_WHAT TO PRODUCE_
Below are entries. Reproduce exactly the lines between the line holding "O 6.694 2.031 9.467" and the line holding "O -2.04 3.553 11.615", inclusive, and only those.

[Stored data entries]
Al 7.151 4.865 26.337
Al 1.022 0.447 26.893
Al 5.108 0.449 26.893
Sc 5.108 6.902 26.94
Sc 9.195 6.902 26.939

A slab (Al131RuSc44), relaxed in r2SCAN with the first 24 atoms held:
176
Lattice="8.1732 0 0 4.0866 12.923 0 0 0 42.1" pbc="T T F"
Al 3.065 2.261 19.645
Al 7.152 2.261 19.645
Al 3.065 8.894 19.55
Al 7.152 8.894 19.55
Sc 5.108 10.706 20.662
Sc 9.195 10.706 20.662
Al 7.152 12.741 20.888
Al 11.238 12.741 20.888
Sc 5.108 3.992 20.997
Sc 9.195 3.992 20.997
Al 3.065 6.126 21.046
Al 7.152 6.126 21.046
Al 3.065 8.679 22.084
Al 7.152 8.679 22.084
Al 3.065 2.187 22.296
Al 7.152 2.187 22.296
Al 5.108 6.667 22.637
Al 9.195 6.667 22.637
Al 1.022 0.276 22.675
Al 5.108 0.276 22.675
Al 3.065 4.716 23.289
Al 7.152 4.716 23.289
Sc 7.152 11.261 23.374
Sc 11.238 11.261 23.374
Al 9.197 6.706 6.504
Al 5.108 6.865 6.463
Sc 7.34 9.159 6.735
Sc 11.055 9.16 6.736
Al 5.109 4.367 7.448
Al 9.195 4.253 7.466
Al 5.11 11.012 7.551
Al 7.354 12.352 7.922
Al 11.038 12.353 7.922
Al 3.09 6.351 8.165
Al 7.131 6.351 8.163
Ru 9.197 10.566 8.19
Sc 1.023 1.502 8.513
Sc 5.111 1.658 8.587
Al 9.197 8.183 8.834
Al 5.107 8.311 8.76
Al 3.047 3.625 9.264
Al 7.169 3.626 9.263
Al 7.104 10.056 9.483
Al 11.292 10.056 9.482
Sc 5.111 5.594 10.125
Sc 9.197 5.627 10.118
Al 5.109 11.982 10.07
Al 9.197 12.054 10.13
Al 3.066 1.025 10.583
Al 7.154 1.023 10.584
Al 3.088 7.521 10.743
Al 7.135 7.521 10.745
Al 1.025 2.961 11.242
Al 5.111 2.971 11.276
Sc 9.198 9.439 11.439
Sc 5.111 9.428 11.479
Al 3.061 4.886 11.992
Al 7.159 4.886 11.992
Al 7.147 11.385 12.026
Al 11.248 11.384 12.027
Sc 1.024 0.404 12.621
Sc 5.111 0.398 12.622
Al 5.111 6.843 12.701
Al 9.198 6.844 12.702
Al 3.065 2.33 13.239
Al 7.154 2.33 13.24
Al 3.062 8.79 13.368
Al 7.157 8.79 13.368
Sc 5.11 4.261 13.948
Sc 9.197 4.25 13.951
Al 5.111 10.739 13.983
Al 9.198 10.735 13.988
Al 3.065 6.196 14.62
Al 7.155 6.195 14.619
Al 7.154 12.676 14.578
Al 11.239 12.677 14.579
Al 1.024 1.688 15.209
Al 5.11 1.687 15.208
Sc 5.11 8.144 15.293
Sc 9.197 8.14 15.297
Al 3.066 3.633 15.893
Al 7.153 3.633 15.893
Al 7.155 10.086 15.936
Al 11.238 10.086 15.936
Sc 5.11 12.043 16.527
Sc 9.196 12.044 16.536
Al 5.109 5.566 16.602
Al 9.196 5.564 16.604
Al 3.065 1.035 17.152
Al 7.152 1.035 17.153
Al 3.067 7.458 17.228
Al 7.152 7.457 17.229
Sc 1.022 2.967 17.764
* * *
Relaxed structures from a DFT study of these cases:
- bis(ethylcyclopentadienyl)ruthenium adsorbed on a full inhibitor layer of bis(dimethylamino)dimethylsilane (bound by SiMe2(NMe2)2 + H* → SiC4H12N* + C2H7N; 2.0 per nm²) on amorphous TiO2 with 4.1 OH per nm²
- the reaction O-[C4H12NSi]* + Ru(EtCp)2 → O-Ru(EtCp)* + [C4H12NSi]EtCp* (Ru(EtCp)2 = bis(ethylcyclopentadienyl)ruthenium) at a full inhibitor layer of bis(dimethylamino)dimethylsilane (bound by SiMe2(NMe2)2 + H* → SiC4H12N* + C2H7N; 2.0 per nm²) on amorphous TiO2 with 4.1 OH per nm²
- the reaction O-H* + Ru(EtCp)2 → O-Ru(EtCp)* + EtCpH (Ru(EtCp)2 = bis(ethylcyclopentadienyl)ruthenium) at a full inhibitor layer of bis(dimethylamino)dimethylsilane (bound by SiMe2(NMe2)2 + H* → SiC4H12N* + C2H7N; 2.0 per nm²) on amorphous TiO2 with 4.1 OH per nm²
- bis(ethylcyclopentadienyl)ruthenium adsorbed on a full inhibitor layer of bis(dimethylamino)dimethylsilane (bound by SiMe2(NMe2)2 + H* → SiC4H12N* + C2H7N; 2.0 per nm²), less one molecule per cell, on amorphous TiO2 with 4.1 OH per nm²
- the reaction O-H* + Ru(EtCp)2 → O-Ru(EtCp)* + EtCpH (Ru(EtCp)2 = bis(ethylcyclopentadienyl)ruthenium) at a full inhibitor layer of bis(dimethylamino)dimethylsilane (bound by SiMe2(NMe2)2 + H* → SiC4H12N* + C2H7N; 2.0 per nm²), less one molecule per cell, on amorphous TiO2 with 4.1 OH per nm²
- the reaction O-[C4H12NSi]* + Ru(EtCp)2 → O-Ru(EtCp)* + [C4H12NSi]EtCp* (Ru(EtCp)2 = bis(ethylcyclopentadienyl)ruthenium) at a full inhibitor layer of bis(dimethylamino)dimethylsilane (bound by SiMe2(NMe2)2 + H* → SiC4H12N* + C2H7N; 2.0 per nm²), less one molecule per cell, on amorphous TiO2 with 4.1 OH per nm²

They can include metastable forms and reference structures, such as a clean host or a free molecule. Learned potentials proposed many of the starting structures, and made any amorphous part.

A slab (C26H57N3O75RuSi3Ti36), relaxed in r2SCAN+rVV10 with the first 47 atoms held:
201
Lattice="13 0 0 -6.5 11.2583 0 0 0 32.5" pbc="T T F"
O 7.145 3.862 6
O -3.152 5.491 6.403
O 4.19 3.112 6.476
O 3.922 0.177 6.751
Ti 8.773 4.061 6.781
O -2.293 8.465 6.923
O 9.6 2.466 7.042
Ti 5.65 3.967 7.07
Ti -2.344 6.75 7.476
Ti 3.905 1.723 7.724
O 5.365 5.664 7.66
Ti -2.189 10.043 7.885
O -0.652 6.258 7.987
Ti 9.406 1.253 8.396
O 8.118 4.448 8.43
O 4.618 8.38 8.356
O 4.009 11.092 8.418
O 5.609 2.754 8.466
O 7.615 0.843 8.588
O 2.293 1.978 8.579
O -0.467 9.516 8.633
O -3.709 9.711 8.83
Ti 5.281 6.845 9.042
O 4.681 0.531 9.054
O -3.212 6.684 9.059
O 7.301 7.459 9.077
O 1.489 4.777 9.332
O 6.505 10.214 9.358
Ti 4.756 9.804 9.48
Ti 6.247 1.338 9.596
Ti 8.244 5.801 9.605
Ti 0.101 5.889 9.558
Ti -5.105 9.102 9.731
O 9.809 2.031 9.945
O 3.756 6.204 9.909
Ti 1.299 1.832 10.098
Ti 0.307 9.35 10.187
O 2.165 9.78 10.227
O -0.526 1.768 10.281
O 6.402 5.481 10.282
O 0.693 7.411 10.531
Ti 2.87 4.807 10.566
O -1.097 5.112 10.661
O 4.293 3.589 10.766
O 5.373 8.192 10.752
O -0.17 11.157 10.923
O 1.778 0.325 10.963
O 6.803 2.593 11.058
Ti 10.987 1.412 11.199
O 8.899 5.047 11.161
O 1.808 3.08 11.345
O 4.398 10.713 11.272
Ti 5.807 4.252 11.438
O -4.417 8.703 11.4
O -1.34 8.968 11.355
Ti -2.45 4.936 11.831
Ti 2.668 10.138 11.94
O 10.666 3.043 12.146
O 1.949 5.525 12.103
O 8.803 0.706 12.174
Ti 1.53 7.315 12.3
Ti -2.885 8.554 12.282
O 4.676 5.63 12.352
--
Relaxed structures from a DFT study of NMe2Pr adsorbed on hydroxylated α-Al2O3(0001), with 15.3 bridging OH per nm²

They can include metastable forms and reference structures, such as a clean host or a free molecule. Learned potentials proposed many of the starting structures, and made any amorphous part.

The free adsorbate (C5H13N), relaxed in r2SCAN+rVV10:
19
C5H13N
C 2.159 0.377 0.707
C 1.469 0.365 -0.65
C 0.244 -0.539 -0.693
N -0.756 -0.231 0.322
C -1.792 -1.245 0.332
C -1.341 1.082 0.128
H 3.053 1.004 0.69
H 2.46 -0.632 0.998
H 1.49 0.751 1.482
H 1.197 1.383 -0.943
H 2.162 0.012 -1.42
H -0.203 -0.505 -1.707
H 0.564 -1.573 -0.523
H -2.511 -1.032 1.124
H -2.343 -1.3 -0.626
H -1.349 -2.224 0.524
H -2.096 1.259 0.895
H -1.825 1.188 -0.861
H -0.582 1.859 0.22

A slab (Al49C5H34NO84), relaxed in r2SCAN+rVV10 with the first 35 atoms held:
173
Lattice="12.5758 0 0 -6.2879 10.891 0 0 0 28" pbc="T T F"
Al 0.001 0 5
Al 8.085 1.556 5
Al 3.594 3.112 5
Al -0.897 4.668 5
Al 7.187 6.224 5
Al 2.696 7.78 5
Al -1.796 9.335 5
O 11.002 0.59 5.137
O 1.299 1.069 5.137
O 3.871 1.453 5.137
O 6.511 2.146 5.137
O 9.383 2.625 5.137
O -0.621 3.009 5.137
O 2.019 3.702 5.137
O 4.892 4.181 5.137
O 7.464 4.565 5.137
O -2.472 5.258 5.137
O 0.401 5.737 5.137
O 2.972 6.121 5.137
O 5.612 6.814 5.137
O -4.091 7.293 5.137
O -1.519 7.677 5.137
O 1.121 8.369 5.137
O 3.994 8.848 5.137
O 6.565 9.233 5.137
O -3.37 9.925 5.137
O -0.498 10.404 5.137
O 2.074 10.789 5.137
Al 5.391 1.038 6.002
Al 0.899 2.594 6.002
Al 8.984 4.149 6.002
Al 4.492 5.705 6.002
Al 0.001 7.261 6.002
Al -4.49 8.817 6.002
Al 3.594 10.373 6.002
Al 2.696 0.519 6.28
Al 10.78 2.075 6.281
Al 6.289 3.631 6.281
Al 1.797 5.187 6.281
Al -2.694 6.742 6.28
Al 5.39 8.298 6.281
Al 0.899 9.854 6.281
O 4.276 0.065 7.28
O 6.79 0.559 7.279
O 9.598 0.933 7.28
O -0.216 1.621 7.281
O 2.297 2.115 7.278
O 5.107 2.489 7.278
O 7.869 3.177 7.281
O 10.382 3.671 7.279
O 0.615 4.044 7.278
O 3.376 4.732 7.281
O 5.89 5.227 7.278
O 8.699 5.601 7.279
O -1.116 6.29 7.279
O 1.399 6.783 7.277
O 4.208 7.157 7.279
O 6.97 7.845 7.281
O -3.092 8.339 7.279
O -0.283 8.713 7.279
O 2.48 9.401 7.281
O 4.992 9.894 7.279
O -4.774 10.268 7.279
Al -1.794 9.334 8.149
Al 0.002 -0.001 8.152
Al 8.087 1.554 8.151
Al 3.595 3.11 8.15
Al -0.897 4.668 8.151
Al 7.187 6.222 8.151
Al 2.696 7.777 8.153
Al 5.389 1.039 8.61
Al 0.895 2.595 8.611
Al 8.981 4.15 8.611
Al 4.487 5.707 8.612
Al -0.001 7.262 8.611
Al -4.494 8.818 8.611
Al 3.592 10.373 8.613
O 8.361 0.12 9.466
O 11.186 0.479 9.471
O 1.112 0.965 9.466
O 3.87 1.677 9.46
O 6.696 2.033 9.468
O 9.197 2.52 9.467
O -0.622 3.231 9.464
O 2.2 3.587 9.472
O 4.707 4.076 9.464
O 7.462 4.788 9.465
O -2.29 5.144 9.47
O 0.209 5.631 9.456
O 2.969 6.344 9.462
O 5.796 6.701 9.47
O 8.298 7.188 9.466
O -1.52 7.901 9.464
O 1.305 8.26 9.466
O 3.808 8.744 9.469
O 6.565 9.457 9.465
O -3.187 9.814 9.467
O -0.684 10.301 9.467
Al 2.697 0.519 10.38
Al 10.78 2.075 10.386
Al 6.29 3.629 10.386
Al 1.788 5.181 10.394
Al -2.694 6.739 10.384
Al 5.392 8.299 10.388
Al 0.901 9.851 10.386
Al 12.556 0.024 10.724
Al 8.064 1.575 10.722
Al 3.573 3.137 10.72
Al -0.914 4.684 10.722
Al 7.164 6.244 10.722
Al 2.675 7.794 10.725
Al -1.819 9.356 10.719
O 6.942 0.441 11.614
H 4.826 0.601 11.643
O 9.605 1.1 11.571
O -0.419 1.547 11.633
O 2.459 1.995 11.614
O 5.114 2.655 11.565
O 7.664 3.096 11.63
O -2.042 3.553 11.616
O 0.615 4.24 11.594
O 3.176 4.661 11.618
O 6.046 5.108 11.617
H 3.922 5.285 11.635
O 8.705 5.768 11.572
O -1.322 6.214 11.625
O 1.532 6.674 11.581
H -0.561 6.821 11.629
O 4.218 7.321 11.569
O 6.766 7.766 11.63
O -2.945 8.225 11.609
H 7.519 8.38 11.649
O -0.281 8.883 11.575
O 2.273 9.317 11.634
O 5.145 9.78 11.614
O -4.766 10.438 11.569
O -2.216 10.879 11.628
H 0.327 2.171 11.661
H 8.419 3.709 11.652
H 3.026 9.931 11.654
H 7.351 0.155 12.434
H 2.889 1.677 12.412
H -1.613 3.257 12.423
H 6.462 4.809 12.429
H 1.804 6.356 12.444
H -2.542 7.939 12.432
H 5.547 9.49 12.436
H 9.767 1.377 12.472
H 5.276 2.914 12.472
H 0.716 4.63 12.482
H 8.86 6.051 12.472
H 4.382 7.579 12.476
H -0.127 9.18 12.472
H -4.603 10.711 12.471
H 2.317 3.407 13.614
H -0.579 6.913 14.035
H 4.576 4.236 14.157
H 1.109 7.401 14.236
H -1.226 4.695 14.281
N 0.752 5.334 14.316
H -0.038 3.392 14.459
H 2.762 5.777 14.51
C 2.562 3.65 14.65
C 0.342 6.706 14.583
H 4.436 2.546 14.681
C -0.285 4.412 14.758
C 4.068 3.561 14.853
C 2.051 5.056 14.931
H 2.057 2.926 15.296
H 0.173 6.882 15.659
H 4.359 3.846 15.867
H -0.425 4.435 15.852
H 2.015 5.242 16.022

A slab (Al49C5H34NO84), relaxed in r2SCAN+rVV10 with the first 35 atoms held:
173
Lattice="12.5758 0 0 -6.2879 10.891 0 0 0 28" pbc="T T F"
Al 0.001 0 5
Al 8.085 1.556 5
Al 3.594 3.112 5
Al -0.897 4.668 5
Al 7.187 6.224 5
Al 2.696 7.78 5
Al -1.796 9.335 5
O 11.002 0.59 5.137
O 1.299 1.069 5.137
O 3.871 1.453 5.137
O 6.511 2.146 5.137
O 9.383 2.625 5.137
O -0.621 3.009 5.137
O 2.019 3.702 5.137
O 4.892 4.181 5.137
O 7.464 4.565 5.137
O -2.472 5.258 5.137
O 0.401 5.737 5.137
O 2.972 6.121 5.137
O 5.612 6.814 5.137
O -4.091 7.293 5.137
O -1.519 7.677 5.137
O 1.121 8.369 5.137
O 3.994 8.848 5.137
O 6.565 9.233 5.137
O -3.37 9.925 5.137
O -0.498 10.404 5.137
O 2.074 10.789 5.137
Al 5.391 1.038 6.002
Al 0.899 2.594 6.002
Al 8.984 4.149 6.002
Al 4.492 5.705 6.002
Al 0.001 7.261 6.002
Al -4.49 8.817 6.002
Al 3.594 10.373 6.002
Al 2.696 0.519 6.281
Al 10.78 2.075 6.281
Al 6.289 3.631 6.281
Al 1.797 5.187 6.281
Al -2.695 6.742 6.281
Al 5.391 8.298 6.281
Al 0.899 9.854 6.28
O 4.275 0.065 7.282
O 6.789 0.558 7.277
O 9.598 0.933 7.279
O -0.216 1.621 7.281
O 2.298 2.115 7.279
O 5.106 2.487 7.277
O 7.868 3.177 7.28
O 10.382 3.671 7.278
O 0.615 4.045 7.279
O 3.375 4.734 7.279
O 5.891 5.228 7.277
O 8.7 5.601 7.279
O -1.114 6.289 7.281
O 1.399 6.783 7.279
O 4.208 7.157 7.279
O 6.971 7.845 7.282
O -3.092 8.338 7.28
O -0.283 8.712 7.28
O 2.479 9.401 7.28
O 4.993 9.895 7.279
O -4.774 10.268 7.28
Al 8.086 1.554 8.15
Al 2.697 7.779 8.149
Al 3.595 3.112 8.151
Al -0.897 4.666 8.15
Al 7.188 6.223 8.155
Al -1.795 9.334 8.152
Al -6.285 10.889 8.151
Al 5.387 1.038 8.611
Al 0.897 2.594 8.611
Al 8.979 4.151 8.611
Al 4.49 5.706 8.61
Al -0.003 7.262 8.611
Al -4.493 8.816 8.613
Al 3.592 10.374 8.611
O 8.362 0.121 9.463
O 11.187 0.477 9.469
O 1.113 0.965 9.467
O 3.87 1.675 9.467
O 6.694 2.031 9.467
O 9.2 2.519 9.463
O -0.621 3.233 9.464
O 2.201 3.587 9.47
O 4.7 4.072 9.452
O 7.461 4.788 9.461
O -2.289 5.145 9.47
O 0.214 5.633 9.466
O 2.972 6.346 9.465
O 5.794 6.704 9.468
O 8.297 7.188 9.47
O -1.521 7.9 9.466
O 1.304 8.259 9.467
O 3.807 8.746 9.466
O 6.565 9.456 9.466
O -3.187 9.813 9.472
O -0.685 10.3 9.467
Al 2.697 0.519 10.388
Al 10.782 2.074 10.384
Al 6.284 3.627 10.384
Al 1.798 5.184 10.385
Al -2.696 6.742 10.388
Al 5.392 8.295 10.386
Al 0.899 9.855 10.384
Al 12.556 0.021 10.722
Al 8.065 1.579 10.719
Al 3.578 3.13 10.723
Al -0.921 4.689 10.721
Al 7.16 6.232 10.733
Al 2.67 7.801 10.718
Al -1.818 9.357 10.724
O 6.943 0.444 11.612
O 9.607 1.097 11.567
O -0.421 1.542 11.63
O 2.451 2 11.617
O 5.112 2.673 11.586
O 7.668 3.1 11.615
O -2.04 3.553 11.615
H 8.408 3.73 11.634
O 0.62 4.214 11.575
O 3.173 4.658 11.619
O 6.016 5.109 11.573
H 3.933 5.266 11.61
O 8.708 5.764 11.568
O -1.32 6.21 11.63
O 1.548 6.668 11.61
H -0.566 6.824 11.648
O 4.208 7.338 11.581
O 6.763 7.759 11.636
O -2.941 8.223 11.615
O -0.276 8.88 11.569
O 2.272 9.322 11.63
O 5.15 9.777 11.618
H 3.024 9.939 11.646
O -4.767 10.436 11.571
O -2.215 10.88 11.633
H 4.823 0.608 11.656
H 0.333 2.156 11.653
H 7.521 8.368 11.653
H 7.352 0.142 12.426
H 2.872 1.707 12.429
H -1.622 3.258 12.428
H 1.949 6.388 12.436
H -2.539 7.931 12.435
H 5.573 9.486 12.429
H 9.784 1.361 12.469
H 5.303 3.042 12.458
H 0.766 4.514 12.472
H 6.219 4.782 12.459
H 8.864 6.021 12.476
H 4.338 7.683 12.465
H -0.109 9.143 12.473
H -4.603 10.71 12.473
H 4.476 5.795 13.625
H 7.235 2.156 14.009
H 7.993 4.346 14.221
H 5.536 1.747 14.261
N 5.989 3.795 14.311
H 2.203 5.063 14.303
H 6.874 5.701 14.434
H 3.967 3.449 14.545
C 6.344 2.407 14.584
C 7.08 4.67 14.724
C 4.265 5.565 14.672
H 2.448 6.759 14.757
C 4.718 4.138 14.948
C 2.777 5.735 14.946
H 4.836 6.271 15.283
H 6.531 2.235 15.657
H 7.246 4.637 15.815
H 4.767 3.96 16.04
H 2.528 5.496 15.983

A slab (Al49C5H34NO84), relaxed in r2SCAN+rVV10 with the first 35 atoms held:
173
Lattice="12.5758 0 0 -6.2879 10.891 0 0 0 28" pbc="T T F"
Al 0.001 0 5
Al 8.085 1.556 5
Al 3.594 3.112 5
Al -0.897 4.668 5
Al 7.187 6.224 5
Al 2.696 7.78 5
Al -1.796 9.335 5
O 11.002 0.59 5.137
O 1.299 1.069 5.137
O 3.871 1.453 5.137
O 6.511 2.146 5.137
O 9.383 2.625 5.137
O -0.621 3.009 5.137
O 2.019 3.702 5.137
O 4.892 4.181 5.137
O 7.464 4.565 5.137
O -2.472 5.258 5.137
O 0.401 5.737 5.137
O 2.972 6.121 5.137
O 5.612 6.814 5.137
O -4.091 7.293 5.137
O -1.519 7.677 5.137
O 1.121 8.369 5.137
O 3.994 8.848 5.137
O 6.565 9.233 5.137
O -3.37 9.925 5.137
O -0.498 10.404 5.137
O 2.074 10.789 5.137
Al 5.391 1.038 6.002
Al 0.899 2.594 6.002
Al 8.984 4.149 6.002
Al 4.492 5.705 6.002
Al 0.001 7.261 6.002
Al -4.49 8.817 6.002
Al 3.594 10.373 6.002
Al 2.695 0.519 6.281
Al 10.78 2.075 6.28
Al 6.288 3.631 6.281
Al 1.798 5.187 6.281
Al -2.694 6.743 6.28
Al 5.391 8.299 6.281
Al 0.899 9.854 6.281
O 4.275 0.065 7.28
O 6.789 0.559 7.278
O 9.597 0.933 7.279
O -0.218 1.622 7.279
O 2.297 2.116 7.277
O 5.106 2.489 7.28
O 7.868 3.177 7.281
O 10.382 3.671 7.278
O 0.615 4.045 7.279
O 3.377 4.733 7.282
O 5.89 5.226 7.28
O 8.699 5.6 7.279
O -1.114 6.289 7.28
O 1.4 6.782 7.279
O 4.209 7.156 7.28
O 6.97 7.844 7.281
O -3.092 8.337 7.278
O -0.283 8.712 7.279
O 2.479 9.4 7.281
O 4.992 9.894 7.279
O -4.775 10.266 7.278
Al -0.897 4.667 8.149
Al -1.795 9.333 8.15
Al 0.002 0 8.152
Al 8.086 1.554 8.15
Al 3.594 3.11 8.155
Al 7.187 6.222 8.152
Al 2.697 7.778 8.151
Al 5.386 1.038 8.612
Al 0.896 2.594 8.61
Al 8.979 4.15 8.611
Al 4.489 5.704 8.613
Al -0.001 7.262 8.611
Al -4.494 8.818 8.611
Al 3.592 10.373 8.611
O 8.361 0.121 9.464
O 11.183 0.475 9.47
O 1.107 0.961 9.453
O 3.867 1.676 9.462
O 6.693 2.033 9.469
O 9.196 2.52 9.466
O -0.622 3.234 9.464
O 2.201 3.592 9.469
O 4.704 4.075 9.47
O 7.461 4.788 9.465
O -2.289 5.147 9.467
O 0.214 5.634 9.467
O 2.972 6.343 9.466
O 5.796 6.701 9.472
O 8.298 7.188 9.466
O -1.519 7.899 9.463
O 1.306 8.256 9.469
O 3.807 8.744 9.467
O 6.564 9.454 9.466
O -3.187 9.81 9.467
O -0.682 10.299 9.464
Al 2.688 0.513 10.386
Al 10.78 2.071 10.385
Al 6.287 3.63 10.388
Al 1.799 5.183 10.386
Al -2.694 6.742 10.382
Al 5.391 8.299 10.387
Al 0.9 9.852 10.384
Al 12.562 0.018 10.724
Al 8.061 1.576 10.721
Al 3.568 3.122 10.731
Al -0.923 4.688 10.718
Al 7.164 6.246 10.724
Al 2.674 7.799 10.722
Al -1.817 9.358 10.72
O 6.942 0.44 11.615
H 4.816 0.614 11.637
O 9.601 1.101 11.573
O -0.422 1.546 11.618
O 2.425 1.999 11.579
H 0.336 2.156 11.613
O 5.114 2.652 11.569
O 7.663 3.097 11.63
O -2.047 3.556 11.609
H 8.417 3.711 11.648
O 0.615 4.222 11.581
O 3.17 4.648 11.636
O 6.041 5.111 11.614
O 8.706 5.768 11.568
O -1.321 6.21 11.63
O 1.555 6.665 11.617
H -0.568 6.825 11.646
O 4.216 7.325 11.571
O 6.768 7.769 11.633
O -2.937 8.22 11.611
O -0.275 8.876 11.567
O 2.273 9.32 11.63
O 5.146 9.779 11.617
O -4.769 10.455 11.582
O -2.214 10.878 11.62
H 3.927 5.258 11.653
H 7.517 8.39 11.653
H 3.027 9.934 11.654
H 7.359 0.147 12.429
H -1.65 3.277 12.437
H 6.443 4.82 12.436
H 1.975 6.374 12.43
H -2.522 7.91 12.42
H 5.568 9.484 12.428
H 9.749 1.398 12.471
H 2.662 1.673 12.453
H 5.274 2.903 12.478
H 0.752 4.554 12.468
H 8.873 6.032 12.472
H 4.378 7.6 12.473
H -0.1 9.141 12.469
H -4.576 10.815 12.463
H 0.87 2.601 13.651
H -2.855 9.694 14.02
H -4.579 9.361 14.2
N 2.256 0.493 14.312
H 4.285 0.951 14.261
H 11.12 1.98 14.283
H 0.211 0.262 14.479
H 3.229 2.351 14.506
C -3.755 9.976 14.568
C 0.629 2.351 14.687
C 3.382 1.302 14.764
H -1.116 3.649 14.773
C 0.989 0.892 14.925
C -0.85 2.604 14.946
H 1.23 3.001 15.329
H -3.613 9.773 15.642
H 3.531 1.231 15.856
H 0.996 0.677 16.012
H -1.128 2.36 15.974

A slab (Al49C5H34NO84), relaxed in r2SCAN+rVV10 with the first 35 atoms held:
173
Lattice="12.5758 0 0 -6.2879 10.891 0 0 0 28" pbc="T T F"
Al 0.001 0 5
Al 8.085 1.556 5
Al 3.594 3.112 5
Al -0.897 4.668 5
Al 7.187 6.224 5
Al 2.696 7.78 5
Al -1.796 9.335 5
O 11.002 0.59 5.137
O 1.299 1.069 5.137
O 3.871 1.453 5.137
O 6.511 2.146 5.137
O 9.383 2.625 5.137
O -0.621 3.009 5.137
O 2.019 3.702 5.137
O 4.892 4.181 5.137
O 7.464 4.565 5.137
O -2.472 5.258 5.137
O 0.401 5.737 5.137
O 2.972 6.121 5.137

_RESULT OF THIS TASK_
O 6.694 2.031 9.467
O 9.2 2.519 9.463
O -0.621 3.233 9.464
O 2.201 3.587 9.47
O 4.7 4.072 9.452
O 7.461 4.788 9.461
O -2.289 5.145 9.47
O 0.214 5.633 9.466
O 2.972 6.346 9.465
O 5.794 6.704 9.468
O 8.297 7.188 9.47
O -1.521 7.9 9.466
O 1.304 8.259 9.467
O 3.807 8.746 9.466
O 6.565 9.456 9.466
O -3.187 9.813 9.472
O -0.685 10.3 9.467
Al 2.697 0.519 10.388
Al 10.782 2.074 10.384
Al 6.284 3.627 10.384
Al 1.798 5.184 10.385
Al -2.696 6.742 10.388
Al 5.392 8.295 10.386
Al 0.899 9.855 10.384
Al 12.556 0.021 10.722
Al 8.065 1.579 10.719
Al 3.578 3.13 10.723
Al -0.921 4.689 10.721
Al 7.16 6.232 10.733
Al 2.67 7.801 10.718
Al -1.818 9.357 10.724
O 6.943 0.444 11.612
O 9.607 1.097 11.567
O -0.421 1.542 11.63
O 2.451 2 11.617
O 5.112 2.673 11.586
O 7.668 3.1 11.615
O -2.04 3.553 11.615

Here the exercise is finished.